In the data below, find each line carrying the string "band" and copy it out.

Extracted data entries
= = = =

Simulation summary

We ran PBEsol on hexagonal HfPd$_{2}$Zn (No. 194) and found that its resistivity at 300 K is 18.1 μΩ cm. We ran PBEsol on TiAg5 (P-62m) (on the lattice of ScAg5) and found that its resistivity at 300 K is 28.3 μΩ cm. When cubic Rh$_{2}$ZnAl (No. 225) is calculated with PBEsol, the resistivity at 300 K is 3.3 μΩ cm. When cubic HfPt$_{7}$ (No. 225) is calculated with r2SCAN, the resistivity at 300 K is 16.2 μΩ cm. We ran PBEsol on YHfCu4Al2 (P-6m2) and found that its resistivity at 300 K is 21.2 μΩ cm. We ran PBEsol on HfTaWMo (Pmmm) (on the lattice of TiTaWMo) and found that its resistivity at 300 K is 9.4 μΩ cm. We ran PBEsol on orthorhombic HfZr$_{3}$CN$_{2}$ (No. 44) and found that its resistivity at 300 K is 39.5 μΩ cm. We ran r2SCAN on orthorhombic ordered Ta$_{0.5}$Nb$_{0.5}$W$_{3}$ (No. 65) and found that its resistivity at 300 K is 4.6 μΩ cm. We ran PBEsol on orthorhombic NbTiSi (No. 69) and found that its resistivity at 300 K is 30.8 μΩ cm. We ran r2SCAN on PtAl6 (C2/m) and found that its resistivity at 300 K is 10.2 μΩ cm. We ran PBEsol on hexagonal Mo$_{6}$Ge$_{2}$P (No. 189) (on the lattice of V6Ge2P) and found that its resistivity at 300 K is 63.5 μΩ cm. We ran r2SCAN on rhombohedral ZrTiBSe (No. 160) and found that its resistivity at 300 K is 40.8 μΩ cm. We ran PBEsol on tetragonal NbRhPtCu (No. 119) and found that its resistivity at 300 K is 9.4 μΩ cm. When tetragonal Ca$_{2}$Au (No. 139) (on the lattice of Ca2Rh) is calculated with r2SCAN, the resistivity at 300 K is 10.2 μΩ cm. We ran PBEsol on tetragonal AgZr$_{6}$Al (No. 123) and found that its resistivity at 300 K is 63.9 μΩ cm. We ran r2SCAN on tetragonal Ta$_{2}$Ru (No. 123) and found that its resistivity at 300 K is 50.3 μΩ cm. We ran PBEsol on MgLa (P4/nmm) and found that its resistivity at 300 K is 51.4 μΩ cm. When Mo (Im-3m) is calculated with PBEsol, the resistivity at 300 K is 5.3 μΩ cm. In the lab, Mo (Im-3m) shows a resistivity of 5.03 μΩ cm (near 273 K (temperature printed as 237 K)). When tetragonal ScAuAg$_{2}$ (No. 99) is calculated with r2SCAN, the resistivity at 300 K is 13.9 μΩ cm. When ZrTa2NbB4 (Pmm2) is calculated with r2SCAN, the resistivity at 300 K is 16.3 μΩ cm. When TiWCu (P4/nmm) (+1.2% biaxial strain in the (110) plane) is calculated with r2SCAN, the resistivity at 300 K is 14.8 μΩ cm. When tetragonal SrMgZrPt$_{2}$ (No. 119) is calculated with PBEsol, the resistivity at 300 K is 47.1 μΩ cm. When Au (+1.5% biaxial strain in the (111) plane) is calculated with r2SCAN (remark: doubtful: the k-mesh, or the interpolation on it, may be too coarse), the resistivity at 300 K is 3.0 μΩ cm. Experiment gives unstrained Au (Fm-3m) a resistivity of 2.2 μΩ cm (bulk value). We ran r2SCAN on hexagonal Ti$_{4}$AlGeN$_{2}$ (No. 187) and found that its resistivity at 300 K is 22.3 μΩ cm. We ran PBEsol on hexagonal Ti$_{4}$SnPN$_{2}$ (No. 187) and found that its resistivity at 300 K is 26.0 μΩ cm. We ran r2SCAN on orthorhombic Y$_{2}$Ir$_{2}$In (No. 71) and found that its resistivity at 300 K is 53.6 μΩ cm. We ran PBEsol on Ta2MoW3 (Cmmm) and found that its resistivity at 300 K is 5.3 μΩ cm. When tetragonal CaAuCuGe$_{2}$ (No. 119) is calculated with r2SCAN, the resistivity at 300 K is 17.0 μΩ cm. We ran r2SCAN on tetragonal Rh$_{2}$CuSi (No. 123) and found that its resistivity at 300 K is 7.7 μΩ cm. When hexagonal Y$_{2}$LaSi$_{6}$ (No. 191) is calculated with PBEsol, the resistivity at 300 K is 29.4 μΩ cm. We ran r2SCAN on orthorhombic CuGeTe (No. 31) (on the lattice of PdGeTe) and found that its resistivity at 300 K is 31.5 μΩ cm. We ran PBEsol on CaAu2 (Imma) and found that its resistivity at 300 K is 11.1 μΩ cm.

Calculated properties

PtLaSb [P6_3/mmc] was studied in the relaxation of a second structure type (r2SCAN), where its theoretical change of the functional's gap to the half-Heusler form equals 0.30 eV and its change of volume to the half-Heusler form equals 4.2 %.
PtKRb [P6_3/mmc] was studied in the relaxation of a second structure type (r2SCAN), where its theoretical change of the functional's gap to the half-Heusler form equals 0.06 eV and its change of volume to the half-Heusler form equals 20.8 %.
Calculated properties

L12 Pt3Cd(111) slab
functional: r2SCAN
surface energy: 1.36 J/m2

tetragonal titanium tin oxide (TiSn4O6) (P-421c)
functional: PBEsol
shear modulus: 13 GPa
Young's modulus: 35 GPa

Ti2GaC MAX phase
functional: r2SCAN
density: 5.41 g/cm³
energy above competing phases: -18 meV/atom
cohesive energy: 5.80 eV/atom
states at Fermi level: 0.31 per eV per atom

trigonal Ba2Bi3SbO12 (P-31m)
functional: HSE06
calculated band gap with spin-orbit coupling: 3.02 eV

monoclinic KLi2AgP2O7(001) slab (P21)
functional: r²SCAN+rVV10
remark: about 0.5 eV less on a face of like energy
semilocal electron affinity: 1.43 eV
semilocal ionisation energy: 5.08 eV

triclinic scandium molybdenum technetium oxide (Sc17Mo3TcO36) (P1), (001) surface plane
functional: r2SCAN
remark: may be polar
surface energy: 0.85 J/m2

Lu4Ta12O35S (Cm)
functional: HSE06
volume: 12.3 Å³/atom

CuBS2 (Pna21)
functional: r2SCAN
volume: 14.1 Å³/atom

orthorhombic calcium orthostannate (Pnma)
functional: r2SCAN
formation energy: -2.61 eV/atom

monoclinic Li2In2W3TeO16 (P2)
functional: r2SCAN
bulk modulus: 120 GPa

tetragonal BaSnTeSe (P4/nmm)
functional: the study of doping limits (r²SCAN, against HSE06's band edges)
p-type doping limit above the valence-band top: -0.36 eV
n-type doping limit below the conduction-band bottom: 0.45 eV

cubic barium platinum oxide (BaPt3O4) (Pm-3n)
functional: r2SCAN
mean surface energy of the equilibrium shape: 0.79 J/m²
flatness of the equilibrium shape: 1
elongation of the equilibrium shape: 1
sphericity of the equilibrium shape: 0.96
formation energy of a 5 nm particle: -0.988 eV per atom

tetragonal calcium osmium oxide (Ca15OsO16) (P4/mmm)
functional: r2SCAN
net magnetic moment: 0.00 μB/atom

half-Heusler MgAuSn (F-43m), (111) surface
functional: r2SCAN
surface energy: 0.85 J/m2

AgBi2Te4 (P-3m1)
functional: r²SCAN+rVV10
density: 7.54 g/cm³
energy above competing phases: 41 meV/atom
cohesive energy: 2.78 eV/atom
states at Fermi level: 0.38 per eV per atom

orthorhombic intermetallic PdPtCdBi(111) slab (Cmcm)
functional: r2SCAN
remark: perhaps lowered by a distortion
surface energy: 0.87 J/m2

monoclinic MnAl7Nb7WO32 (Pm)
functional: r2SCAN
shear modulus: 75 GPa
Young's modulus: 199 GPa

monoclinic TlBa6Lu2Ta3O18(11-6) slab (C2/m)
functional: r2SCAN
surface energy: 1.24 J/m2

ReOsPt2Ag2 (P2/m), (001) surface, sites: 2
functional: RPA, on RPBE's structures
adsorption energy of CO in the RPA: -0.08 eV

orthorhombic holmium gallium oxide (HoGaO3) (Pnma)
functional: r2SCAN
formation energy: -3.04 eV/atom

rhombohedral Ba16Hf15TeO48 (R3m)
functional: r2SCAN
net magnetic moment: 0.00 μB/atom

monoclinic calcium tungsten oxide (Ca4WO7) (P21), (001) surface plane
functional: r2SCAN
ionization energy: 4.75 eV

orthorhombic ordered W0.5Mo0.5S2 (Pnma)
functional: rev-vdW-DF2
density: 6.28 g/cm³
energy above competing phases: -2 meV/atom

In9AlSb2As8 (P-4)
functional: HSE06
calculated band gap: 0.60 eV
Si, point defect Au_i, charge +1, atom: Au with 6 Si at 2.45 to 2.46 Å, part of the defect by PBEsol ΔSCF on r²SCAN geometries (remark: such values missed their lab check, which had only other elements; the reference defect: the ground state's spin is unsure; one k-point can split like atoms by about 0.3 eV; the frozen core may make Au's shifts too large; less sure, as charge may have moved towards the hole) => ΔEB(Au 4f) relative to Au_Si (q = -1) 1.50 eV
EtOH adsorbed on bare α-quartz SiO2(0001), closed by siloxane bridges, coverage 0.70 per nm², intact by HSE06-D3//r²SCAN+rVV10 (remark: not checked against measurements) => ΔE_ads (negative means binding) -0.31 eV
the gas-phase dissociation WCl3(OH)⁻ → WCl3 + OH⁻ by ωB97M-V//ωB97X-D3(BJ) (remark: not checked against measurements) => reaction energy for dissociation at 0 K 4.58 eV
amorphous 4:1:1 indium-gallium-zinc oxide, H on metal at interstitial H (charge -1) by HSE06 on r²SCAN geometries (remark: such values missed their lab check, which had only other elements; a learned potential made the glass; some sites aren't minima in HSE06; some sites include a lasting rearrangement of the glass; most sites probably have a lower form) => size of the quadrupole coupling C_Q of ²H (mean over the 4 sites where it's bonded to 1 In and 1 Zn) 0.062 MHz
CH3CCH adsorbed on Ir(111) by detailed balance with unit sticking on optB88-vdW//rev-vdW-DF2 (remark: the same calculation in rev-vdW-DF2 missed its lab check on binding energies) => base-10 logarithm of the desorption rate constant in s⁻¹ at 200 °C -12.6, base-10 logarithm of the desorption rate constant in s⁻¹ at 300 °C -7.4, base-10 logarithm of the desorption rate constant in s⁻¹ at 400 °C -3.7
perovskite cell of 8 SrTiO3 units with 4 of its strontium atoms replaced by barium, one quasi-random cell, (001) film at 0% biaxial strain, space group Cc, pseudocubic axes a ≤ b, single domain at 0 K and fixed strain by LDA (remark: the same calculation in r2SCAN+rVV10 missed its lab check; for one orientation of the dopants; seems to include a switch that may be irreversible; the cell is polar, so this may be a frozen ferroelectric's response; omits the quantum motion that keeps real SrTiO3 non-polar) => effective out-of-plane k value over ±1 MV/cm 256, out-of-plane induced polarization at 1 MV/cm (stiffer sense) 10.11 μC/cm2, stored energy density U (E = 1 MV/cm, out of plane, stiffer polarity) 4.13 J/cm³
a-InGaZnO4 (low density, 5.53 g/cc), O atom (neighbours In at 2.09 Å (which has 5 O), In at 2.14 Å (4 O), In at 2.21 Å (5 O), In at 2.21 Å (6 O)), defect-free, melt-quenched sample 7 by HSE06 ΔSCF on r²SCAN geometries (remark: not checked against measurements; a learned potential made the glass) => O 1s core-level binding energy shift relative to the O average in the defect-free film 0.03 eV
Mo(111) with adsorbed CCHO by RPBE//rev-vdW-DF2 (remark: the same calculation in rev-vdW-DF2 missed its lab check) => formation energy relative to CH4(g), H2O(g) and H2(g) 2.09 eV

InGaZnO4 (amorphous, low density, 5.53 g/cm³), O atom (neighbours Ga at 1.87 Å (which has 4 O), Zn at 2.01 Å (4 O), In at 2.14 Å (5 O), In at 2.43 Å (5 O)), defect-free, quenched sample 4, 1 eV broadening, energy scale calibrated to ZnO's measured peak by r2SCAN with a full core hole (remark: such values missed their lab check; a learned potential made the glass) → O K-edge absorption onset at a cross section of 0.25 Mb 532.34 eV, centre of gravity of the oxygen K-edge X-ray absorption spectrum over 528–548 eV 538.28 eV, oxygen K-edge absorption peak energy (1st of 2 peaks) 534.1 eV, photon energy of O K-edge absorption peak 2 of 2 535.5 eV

= = = =

RESULT BELOW
calculated band gap with spin-orbit coupling: 3.02 eV
functional: the study of doping limits (r²SCAN, against HSE06's band edges)
p-type doping limit above the valence-band top: -0.36 eV
n-type doping limit below the conduction-band bottom: 0.45 eV
calculated band gap: 0.60 eV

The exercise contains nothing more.